→ **What needs to be done**
In the entries below, the lines from the one with "Within surrogate r²SCAN+rVV10, a tetragonal" through the one with "Within surrogate r²SCAN+rVV10, a cubic TaN(100)/hexagonal" are to be copied exactly; both ends count.
++++ Supplied data
Machine-learning estimates, not calculations

Within surrogate r²SCAN+rVV10, P63mc Ru7B3(0001) on Fm-3m CdF2(111) (remark: this method failed a lab check: work of separation) is found to have a work of interfacial separation of 1.36 J/m².
a cubic YMg(110)/pyrochlore La2Zr2O7(110) stack was studied in surrogate r²SCAN+rVV10 (remark: this method failed a lab check: work of separation), where its work of interfacial separation equals 1.24 J/m².
Within surrogate r²SCAN+rVV10, a rhombohedral B13C2(0001)/CsCl-type NdCd(111) stack is found to have a work of interfacial separation of 4.09 J/m².
a fcc Cu(111)/cubic Co2MnGa(100) stack was studied in surrogate r²SCAN+rVV10, where its work of interfacial separation equals 3.55 J/m².
Within surrogate r²SCAN+rVV10, a tetragonal MnPd(110)/cubic GaAs(111)A stack (remark: this method failed a lab check: work of separation) is found to have a work of interfacial separation of 1.9 J/m².
Within surrogate r²SCAN+rVV10, a cubic V3Sb(110)/trigonal GeO2(10-11) stack (remark: this method failed a lab check: work of separation) is found to have a work of interfacial separation of 3.63 J/m².
Within surrogate r²SCAN+rVV10, an orthorhombic KAs(001)/monoclinic HfO2(11-1) stack is found to have a work of interfacial separation of 0.5 J/m².
Within surrogate r²SCAN+rVV10, a cubic TaN(100)/hexagonal Sr(10-10) stack is found to have a work of interfacial separation of 1.41 J/m².
an orthorhombic ZrPtGe(100)/cubic HfW2(100) stack was studied in surrogate r²SCAN+rVV10, where its work of interfacial separation equals 4.09 J/m².
Within surrogate r²SCAN+rVV10, a C15 HfMo2(111)/tetragonal MgH2(101) stack (remark: this method failed a lab check: work of separation) is found to have a work of interfacial separation of 2.55 J/m².
Within surrogate r²SCAN+rVV10, a double perovskite Ca3WO6(001)/cubic AlAs(100) stack is found to have a work of interfacial separation of 1.98 J/m².
Within surrogate r²SCAN+rVV10, a hexagonal NbN(10-11)/hexagonal Sm(0001) stack is found to have a work of interfacial separation of 3.08 J/m².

Surrogate-model predictions

At the estimated r2SCAN+rVV10 level, cubic AcH$_{2}$(110)/cubic GaSb(100) (remark: this method failed a lab check: work of separation) shows a work of separation (WoS) of 1.48 J/m^2.
According to estimated r2SCAN+rVV10, Pm-3m NiAl(110) on P63/mmc MnTe(0001) (remark: this method failed a lab check: work of separation) has a work of separation (WoS) of 0.98 J/m^2.
According to estimated r2SCAN+rVV10, Pm-3m CoGa(110) on Pbam Bi2Al4O9(100) (remark: this method failed a lab check: work of separation) has a work of separation (WoS) of 0.45 J/m^2.
According to estimated r2SCAN+rVV10, cubic Ag(110)/cubic LiI(100) (remark: this method failed a lab check: work of separation) has a work of separation (WoS) of 0.51 J/m^2.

Machine-learning estimates, not calculations

1. 4H-SiC, substitutional P on the Si site paired with a vanadium interstitial: ML-predicted HSE06 hybrid DFT association energy for P_{Si}^{•} + vanadium_{i}^{•} -> (P_{Si}-vanadium_{i})^{••} (energy cost of separating the pair) -0.18 eV
2. Si2N2O (space group Cmc21), F_{N}–Lu_{Si} center: ML-estimated HSE06 hybrid DFT association energy for F_{N}^{×} + Lu_{Si}′ -> (F_{N}-Lu_{Si})′ (energy cost of separating the pair) 1.32 eV
3. cubic GaP, O_{P}–Cu_{i} center: estimated HSE06 hybrid DFT association energy for O_{P}′ + Cu_{i}^{•} -> (O_{P}-Cu_{i})^{×} (energy cost of separating the pair) 1.26 eV
4. zinc-blende Si0.5Ge0.5, In_{Si}–O_{i} center, alloy in an ordered configuration: ML-HSE06 hybrid DFT association energy for In_{Si}′ + O_{i}^{×} -> (In_{Si}-O_{i})′ (energy cost of separating the pair) -0.06 eV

Machine-learning estimates, not calculations

Q: What does ML-HSE06 give for the nearest-neighbour configuration of Y on the Zr sublattice and one Se atom in place of a host O atom in monoclinic ZrO2?
A: The binding energy (positive if they attract) (between neutral defects) is 1.4 eV.

Task: estimate the ML-estimated HSE06 result for the first-neighbour pair formed by one P atom in place of a host Si atom and a single Hf atom replacing Si in silicon.
Answer: binding energy (Fermi level at mid-gap) 0.38 eV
++++++++
→ **Final answer**
Within surrogate r²SCAN+rVV10, a tetragonal MnPd(110)/cubic GaAs(111)A stack (remark: this method failed a lab check: work of separation) is found to have a work of interfacial separation of 1.9 J/m².
Within surrogate r²SCAN+rVV10, a cubic V3Sb(110)/trigonal GeO2(10-11) stack (remark: this method failed a lab check: work of separation) is found to have a work of interfacial separation of 3.63 J/m².
Within surrogate r²SCAN+rVV10, an orthorhombic KAs(001)/monoclinic HfO2(11-1) stack is found to have a work of interfacial separation of 0.5 J/m².
Within surrogate r²SCAN+rVV10, a cubic TaN(100)/hexagonal Sr(10-10) stack is found to have a work of interfacial separation of 1.41 J/m².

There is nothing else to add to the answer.